[Assignment]: Only the lines from the one containing "[Pm-3n, no. 223]?" to the end of the records belong in the output; print them exactly.

[Given records]:
________________

Calculated properties

Q: What does PET-OMAD-S (machine-learned potential) give for rhombohedral Ga₅N₂As₂Sb [R3m, no. 160]?
A: The ΔE_f is -0.02 eV atom⁻¹.

Q: What does r²SCAN give for trigonal In₂GaN₂As [P3m1, no. 156] (shear strain of +1.5% between the [1-100] and [11-20] directions)?
A: The mean NN distance is 2.132 Å, the shortest In nearest-neighbour distance is 2.168 Å and the longest In–X distance (X = first-shell neighbor) is 2.230 Å.

Task: estimate the HSE03+SOC result for tetragonal NbRuNiAl [I-4m2, no. 119] (external pressure of 8 GPa).
Answer: computed bandgap energy 0.00 eV

Task: estimate the r²SCAN result for tetragonal In₅AlN₆ [P-4m2, no. 115].
Answer: lowest zone-centre optic mode frequency (negative when imaginary) 73.10 cm⁻¹, directionally averaged lattice thermal conductivity κ_L at room temperature 62.13 W/m-K, basal-plane (⊥ c) lattice thermal conductivity at room temperature 70.61 W/m-K and isotopically pure lattice thermal conductivity κ_pure at room temperature, averaged over x, y and z 62.60 W/m-K

Q: What does HISS give for Cd5MgS4Se2 [P-3m1]?
A: The computed min. direct gap is 1.454 eV.

Task: estimate the r²SCAN result for YTiHfIr2 [I-4m2] (on the lattice of YTiNbIr2).
Answer: average DOS within approximately ±0.2 eV of the Fermi level 0.784 states/eV per atom, unscreened plasma energy averaged over polarisation directions 3.197 eV, free-carrier plasma energy in the ab plane 3.058 eV, ω_p ∥ c 3.460 eV, orientation-averaged ρλ product 16.30 10⁻¹⁶ Ω m² and in-plane ρλ product 17.80 10⁻¹⁶ Ω m²

Q: What does r²SCAN give for trigonal ScAl₇N₈ [P3m1, no. 156]?
A: The density ρ is 3.302 g cm⁻³, the mean NN distance is 1.905 Å, the lattice constant a is 3.148 Å, the c is 20.26 Å and the ⟨d⟩ from the Sc site to its 4 NNs is 2.033 Å.

Q: What does SOGGA11 give for rhombohedral BaCu₃ [R-3m, no. 166]?
A: The atomic volume is 23.6 Å3/atom.

Task: estimate the PBEsol result for Cs2Ca2SbBi [P4mm].
Answer: computed min. direct gap 1.482 eV

Q: What does BEEF-vdW give for Ag2TiSeTe2 [Cmc21]?
A: The ΔE_f is -0.37 eV atom⁻¹.

Q: What does r²SCAN+rVV10 give for hexagonal ScCo₃B₂ [P6/mmm, no. 191]?
A: The average DOS within approximately ±0.4 eV of the Fermi level is 0.549 states/eV per atom.

Q: What does optB88-vdW give for Sr2Ir2GaGe [P4mm]?
A: The lowest zone-centre optic mode frequency (negative when imaginary) is 90.63 cm⁻¹.

Q: What does r²SCAN give for Pd2PtSn [P4/mmm] (-1.5% biaxial strain in the (001) plane)?
A: The lowest zone-centre optic mode frequency (negative when imaginary) is 90.13 cm⁻¹.

Q: What does PET-MAD-S 1.6 (machine-learned potential) give for tetragonal Nb₂WMo [P4mm, no. 99] (remark: without LO-TO splitting)?
A: The highest optical phonon frequency at Γ is 218 cm⁻¹.

Task: estimate the PBEsol result for orthorhombic LaAuS₂ [Pmma, no. 51].
Answer: shear modulus (VRH average) 24.39 GPa, VRH Young's modulus 63.53 GPa, isotropic Poisson ratio (VRH) 0.302, longitudinal wave speed c_L in a polycrystal 3.546 km s⁻¹, transverse wave speed c_T in a polycrystalline solid 1.888 km s⁻¹ and Debye temperature derived from elastic moduli 216.9 K

Q: What does r²SCAN+D3(BJ) give for triclinic Zn₄SeS₃F₄ [P1, no. 1] (remark: doubtful)?
A: The orientationally averaged effective hole mass (harmonic average) is 4.788 m_0.

Task: estimate the r²SCAN+rVV10 result for ZnB2O4 [C2/c].
Answer: computed bandgap energy 5.26 eV

Q: What does HSE06 give for tetragonal ZrTiCo₂Cu₂In₂ [P-4m2, no. 115] (-0.8% biaxial strain parallel to (110))?
A: The average DOS within approximately ±0.2 eV of the Fermi level is 0.704 states/eV per atom, the ΔE vs. the undeformed cell is 0.719 meV atom⁻¹ and the ⟨σ_∥⟩ (tension positive) is -0.956 GPa.

Task: estimate the HSE06 result for trigonal BaSn₂ [P-3m1, no. 164] (remark: without LO-TO splitting).
Answer: highest optical phonon frequency at Γ 160 cm⁻¹

Q: What does r²SCAN+D3(BJ) give for trigonal InGa₃Te₂S₂ [P3m1, no. 156]?
A: The ΔE_f is -0.51 eV atom⁻¹.

Task: estimate the PBEsol result for tetragonal ZrAlGa₂ [P4/mmm, no. 123] (lattice fixed to that of ZrZnGa₂).
Answer: lowest zone-centre optic mode frequency (negative when imaginary) 128.1 cm⁻¹

Q: What does PET-OMAD-S (machine-learned potential) give for cubic V₃Te [Pm-3n, no. 223]?
A: The longitudinal wave speed c_L in a polycrystal is 6.359 km s⁻¹, the transverse wave speed c_T in a polycrystalline solid is 3.660 km s⁻¹ and the Debye temperature derived from elastic moduli is 498.0 K.

Task: estimate the MACE-MPA-0 (machine-learned potential) result for trigonal K₃Nb₂BiO₉ [P-3m1, no. 164].
Answer: B_0 132 GPa

Q: What does HSE06@PBE give for GaAl3Sb4 [P-4m2]?
A: The computed min. direct gap is 1.494 eV.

________________

[Response]:
Q: What does PET-OMAD-S (machine-learned potential) give for cubic V₃Te [Pm-3n, no. 223]?
A: The longitudinal wave speed c_L in a polycrystal is 6.359 km s⁻¹, the transverse wave speed c_T in a polycrystalline solid is 3.660 km s⁻¹ and the Debye temperature derived from elastic moduli is 498.0 K.

Task: estimate the MACE-MPA-0 (machine-learned potential) result for trigonal K₃Nb₂BiO₉ [P-3m1, no. 164].
Answer: B_0 132 GPa

Q: What does HSE06@PBE give for GaAl3Sb4 [P-4m2]?
A: The computed min. direct gap is 1.494 eV.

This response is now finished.